**Exercise**
Return each line of the listing that follows in which the string "level" can be found.
────────
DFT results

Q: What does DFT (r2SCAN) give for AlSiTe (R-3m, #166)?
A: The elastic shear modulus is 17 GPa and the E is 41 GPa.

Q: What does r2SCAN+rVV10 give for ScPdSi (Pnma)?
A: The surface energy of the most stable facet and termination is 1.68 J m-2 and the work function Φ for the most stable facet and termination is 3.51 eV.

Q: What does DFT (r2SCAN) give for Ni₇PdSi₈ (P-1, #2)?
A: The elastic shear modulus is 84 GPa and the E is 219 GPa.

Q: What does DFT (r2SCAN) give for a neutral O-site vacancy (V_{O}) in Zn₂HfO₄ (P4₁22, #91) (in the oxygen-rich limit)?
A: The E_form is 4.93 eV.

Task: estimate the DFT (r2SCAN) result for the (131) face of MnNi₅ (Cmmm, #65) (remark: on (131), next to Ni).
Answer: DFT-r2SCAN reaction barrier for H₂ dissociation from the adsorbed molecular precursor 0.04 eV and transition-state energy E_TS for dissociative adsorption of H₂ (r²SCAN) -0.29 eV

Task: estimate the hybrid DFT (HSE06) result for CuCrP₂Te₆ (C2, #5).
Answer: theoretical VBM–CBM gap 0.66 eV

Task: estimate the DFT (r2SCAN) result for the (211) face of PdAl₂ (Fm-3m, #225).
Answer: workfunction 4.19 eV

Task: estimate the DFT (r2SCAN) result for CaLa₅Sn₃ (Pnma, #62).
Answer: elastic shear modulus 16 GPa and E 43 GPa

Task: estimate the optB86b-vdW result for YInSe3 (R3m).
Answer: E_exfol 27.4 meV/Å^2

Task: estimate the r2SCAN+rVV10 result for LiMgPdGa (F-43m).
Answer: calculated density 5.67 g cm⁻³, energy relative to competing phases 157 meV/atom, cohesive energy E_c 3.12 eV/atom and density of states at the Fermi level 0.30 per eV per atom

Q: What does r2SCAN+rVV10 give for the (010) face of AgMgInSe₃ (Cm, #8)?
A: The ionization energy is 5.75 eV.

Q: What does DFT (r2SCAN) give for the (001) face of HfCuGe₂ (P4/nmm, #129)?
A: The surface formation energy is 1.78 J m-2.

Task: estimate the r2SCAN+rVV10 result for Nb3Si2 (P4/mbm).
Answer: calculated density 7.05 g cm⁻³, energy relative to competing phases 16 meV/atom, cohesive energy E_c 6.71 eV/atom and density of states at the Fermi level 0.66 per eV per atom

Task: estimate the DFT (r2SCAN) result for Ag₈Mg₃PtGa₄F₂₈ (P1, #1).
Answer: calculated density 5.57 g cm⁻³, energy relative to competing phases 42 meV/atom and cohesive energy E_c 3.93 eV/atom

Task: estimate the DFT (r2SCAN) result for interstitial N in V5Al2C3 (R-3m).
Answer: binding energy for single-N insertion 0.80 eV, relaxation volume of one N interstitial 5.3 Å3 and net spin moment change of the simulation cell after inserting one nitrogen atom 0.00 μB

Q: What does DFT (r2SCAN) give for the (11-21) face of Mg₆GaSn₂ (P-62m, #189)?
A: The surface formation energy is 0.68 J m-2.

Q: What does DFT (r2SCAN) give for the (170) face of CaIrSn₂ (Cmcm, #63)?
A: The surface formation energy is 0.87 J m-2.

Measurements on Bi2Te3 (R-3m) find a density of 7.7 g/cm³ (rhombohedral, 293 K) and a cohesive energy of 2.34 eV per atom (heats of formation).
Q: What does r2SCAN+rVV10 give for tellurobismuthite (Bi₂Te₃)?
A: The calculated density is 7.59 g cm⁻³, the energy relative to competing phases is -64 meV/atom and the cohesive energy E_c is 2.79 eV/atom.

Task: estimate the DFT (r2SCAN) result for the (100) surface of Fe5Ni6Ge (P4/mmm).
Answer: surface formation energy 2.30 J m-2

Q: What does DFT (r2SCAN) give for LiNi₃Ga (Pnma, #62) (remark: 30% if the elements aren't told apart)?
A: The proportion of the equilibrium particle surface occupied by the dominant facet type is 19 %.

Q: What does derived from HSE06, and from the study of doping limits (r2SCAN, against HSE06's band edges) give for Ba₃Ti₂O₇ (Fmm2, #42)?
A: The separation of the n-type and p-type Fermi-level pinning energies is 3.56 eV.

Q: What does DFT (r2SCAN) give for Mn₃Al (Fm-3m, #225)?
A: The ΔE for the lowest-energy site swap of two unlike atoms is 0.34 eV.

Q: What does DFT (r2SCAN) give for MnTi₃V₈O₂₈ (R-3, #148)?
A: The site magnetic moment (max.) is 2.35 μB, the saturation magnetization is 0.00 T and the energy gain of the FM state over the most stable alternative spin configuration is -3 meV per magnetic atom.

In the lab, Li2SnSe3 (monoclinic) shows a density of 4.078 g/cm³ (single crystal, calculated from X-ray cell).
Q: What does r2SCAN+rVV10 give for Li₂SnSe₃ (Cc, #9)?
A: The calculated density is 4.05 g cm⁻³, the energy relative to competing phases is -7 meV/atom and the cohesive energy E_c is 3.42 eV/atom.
────────
**Answer area**
Answer: calculated density 5.67 g cm⁻³, energy relative to competing phases 157 meV/atom, cohesive energy E_c 3.12 eV/atom and density of states at the Fermi level 0.30 per eV per atom
Answer: calculated density 7.05 g cm⁻³, energy relative to competing phases 16 meV/atom, cohesive energy E_c 6.71 eV/atom and density of states at the Fermi level 0.66 per eV per atom
A: The separation of the n-type and p-type Fermi-level pinning energies is 3.56 eV.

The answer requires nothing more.